Directions for this task
After finding the line with "non-crystalline In–Ga–Zn oxide with [In]:[Ga]:[Zn] = 1:1:2" in the data below, set down exactly each line through the one with "In-Zn-O in the", inclusive, and stop there.

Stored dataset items
First-principles data

Crystal & Case & Method & Remark & Result \\
\hline
non-crystalline In–Ga–Zn oxide with [In]:[Ga]:[Zn] = 1:1:2 & O atom (bonded to 2 In and 3 Zn; to 2 In and 2 Zn without the defect; 3.31 Å from the defect) at interstitial H (charge +1; as a hydroxyl; nearest metals Zn at 2.2 Å, Zn at 2.4 Å, Zn at 2.5 Å, Ga at 2.5 Å and In at 2.7 Å) & HSE06 on r2SCAN geometries & such values missed their lab check; a learned potential made the glass & quadrupole coupling C_Q of ¹⁷O 1.87 MHz \\
amorphous InGaZnO4 (a-InGaZnO4) & O atom (bonded to 1 In and 3 Zn at 1.98 to 2.21 Å), defect-free, quenched sample 5 & r2SCAN with semicore states & such values missed their lab check; a learned potential made the glass & quadrupole coupling C_Q of ¹⁷O 4.07 MHz \\
non-crystalline In–Ga–Zn oxide with [In]:[Ga]:[Zn] = 2:1:3 & O atom (bonded to 3 In and 1 Zn at 1.98 to 2.25 Å), defect-free, quenched sample 1 & DFT-r2SCAN & such values missed their lab check; a learned potential made the glass & quadrupole coupling C_Q of ¹⁷O 3.10 MHz; field-gradient asymmetry η 0.14 \\
amorphous In-Ga-Zn oxide (In:Ga:Zn = 4:1:1) & O atom (bonded to 2 In, 1 Ga and 1 Zn; 2.59 Å from the defect) at interstitial H (charge +1; as a hydroxyl; nearest metals Zn at 2.2 Å, Zn at 2.3 Å, In at 2.7 Å, In at 2.7 Å and In at 2.8 Å) & DFT-r2SCAN & such values missed their lab check; a learned potential made the glass; includes a lasting rearrangement of the glass & quadrupole coupling C_Q of ¹⁷O 2.32 MHz; field-gradient asymmetry η 0.57 \\
In-Zn-O in the amorphous phase (In:Zn at. ratio 1:2) & O atom (bonded to 3 In and 1 Zn; 3.02 Å from the defect) at interstitial H (charge -1; as H on metal; nearest metals Zn at 1.5 Å, In at 2.2 Å, Zn at 2.5 Å, In at 2.6 Å and Zn at 2.8 Å) & DFT-r2SCAN & such values missed their lab check; a learned potential made the glass; usually not the lowest form at this charge; includes a lasting rearrangement of the glass & quadrupole coupling C_Q of ¹⁷O -2.31 MHz; field-gradient asymmetry η 0.25 \\
Ga-Zn-O in the amorphous phase (Ga:Zn at. ratio 5:1) & O atom (bonded to 2 Ga at 1.79 Å), defect-free, quenched sample 2 & r2SCAN with semicore states & such values missed their lab check; a learned potential made the glass & quadrupole coupling C_Q of ¹⁷O -5.44 MHz \\
amorphous In-Ga oxide (In:Ga = 3:1) & O atom (bonded to 2 In and 1 Ga at 1.81 to 2.13 Å), defect-free, quenched sample 1 & HSE06 on r2SCAN geometries & such values missed their lab check; a learned potential made the glass & quadrupole coupling C_Q of ¹⁷O 5.31 MHz \\
non-crystalline In–Ga–Zn oxide with [In]:[Ga]:[Zn] = 10:1:1 & O atom (bonded to 3 In and 1 Ga; 3.48 Å from the defect) at interstitial H (charge -1; as H on metal; nearest metals In at 1.8 Å, In at 2.7 Å, In at 2.7 Å, In at 3.1 Å and In at 3.1 Å) & DFT-r2SCAN & such values missed their lab check; a learned potential made the glass; usually not the lowest form at this charge & quadrupole coupling C_Q of ¹⁷O 1.27 MHz; field-gradient asymmetry η 0.86 \\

Output for this exercise
non-crystalline In–Ga–Zn oxide with [In]:[Ga]:[Zn] = 1:1:2 & O atom (bonded to 2 In and 3 Zn; to 2 In and 2 Zn without the defect; 3.31 Å from the defect) at interstitial H (charge +1; as a hydroxyl; nearest metals Zn at 2.2 Å, Zn at 2.4 Å, Zn at 2.5 Å, Ga at 2.5 Å and In at 2.7 Å) & HSE06 on r2SCAN geometries & such values missed their lab check; a learned potential made the glass & quadrupole coupling C_Q of ¹⁷O 1.87 MHz \\
amorphous InGaZnO4 (a-InGaZnO4) & O atom (bonded to 1 In and 3 Zn at 1.98 to 2.21 Å), defect-free, quenched sample 5 & r2SCAN with semicore states & such values missed their lab check; a learned potential made the glass & quadrupole coupling C_Q of ¹⁷O 4.07 MHz \\
non-crystalline In–Ga–Zn oxide with [In]:[Ga]:[Zn] = 2:1:3 & O atom (bonded to 3 In and 1 Zn at 1.98 to 2.25 Å), defect-free, quenched sample 1 & DFT-r2SCAN & such values missed their lab check; a learned potential made the glass & quadrupole coupling C_Q of ¹⁷O 3.10 MHz; field-gradient asymmetry η 0.14 \\
amorphous In-Ga-Zn oxide (In:Ga:Zn = 4:1:1) & O atom (bonded to 2 In, 1 Ga and 1 Zn; 2.59 Å from the defect) at interstitial H (charge +1; as a hydroxyl; nearest metals Zn at 2.2 Å, Zn at 2.3 Å, In at 2.7 Å, In at 2.7 Å and In at 2.8 Å) & DFT-r2SCAN & such values missed their lab check; a learned potential made the glass; includes a lasting rearrangement of the glass & quadrupole coupling C_Q of ¹⁷O 2.32 MHz; field-gradient asymmetry η 0.57 \\
In-Zn-O in the amorphous phase (In:Zn at. ratio 1:2) & O atom (bonded to 3 In and 1 Zn; 3.02 Å from the defect) at interstitial H (charge -1; as H on metal; nearest metals Zn at 1.5 Å, In at 2.2 Å, Zn at 2.5 Å, In at 2.6 Å and Zn at 2.8 Å) & DFT-r2SCAN & such values missed their lab check; a learned potential made the glass; usually not the lowest form at this charge; includes a lasting rearrangement of the glass & quadrupole coupling C_Q of ¹⁷O -2.31 MHz; field-gradient asymmetry η 0.25 \\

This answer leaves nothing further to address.